Copy each line below holding "main".

Start of RECORDS PROVIDED

DFT results

Q: What does derived from HSE06, and from the study of self-trapping (r2SCAN, with the carrier's self-interaction removed), with any spin-orbit correction give for Li2CaGeO4 (space group I-42m, #121)?
A: The calculated band gap, with any spin-orbit shift, less the depth of the self-trapped hole's level is 4.08 eV.

Task: estimate the r2SCAN+rVV10 result for KAlSb4 (space group Pnma, #62).
Answer: shear modulus 18 GPa and Young's modulus 44 GPa

Q: What does r2SCAN+rVV10 give for Na5PS4F2 (space group Amm2, #38)?
A: The volume is 19.4 Å³/atom.

Q: What does DFT-HSE06 give for YGG (Y3Ga5O12)?
A: The least vertical distance from the electrons' band to the next, near its edge, in HSE06, up to 5 eV is 1.17 eV.

Task: estimate the DFT-r2SCAN result for In2TeS4 (space group I4/m, #87).
Answer: volume 26.7 Å³/atom

Q: What does G0W0@r2SCAN (with r2SCAN's spin-orbit coupling added) give for Zn3Al2S6 (space group R3, #146)?
A: The calculated least direct gap by G0W0 with spin-orbit coupling is 4.27 eV and the calculated excess of the least direct gap over the band gap by G0W0 with spin-orbit coupling is 0.00 eV.

Q: What does DFT-r2SCAN give for Hf24GaGe15 (space group Imm2, #44)?
A: The magnetic moment is 0.00 μB/atom.

Q: What does DFT-r2SCAN give for a (113) slab of LaNiRhGa2 (space group P4/nmm, #129) (ISPIN = 1)?
A: The surface energy is 1.37 J/m2.

Task: estimate the r2SCAN+rVV10 result for Rb3(SeH)Se (space group P21/c, #14).
Answer: calculated band gap 1.80 eV

Task: estimate the r2SCAN+rVV10 result for AgGaSnSe4 (space group I-4, #82).
Answer: elongation of the equilibrium shape 1.16, flatness of the equilibrium shape 1, share of the equilibrium shape on its main form of face 67 %, mean surface energy of the equilibrium shape 0.54 J/m², formation energy of a 5 nm particle -0.357 eV per atom and sphericity of the equilibrium shape 0.93

Task: estimate the r2SCAN+rVV10 result for CaPb2 (space group C2/m, #12).
Answer: elongation of the equilibrium shape 1.15, flatness of the equilibrium shape 1.056, share of the equilibrium shape on its main form of face 27 %, mean surface energy of the equilibrium shape 0.60 J/m², formation energy of a 5 nm particle -0.307 eV per atom and sphericity of the equilibrium shape 0.93

Q: What does HSEsol give for Tl24Zn7SnCl40 (space group Cm, #8) (ISPIN = 1)?
A: The volume is 28.1 Å³/atom.

Q: What does DFT-r2SCAN give for a (100) slab of TbAu2Al2 (space group P4/nmm, #129)?
A: The work function is 4.30 eV.

Q: What does DFT-r2SCAN give for CuHg2GaSe4 (space group I-4) (no spin)?
A: The density is 6.95 g/cm³, the cohesive energy is 2.64 eV/atom and the states at Fermi level is 0.004 per eV per atom.

Task: estimate the DFT-r2SCAN result for the (010) surface of Ba2MoN3 (space group Cmce) (remark: on (010), C next to Ba, H to Ba and N).
Answer: barrier to splitting adsorbed CH4 in r2SCAN 0.88 eV, barrier to splitting gaseous CH4 in r2SCAN 0.719 eV and transition-state energy for splitting CH4 in r2SCAN 0.72 eV

Q: What does r2SCAN+rVV10 give for Ba6IrO2 (space group C2/c, #15)?
A: The bulk modulus is 10 GPa.

Q: What does DFT-r2SCAN give for W2Al3Ge (space group C2)?
A: The volume is 15.0 Å³/atom.

Task: estimate the r2SCAN+D4 result for NbSe3 (space group P21/m).
Answer: formation energy -0.80 eV/atom

Task: estimate the r2SCAN+rVV10 result for a (010) slab of Rb3(SH)S (space group P21/c, #14).
Answer: surface energy 0.25 J/m2

Q: What does DFT-r2SCAN give for Mg32CrPt16Sn15 (space group Fmm2, #42)?
A: The density is 7.65 g/cm³, the energy above competing phases is 28 meV/atom, the cohesive energy is 3.68 eV/atom and the states at Fermi level is 0.16 per eV per atom.

Task: estimate the DFT-r2SCAN result for a (211) slab of ScCoAl (space group Amm2, #38).
Answer: surface energy 1.72 J/m2

Q: What does DFT-r2SCAN give for the (21-30) surface of YAgO2 (space group P63/mmc)?
A: The surface energy is 1.01 J/m2.

Task: estimate the G0W0@r2SCAN (with r2SCAN's spin-orbit coupling added) result for KBa4Sb3O (space group I4/mcm, #140).
Answer: calculated least direct gap by G0W0 with spin-orbit coupling 2.05 eV and calculated excess of the least direct gap over the band gap by G0W0 with spin-orbit coupling 0.06 eV

Q: What does DFT-r2SCAN give for Cd4MnTe5 (space group I-4, #82)?
A: The bulk modulus is 40 GPa.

End of RECORDS PROVIDED

**RESPONSE TO THIS TASK:**
Answer: elongation of the equilibrium shape 1.16, flatness of the equilibrium shape 1, share of the equilibrium shape on its main form of face 67 %, mean surface energy of the equilibrium shape 0.54 J/m², formation energy of a 5 nm particle -0.357 eV per atom and sphericity of the equilibrium shape 0.93
Answer: elongation of the equilibrium shape 1.15, flatness of the equilibrium shape 1.056, share of the equilibrium shape on its main form of face 27 %, mean surface energy of the equilibrium shape 0.60 J/m², formation energy of a 5 nm particle -0.307 eV per atom and sphericity of the equilibrium shape 0.93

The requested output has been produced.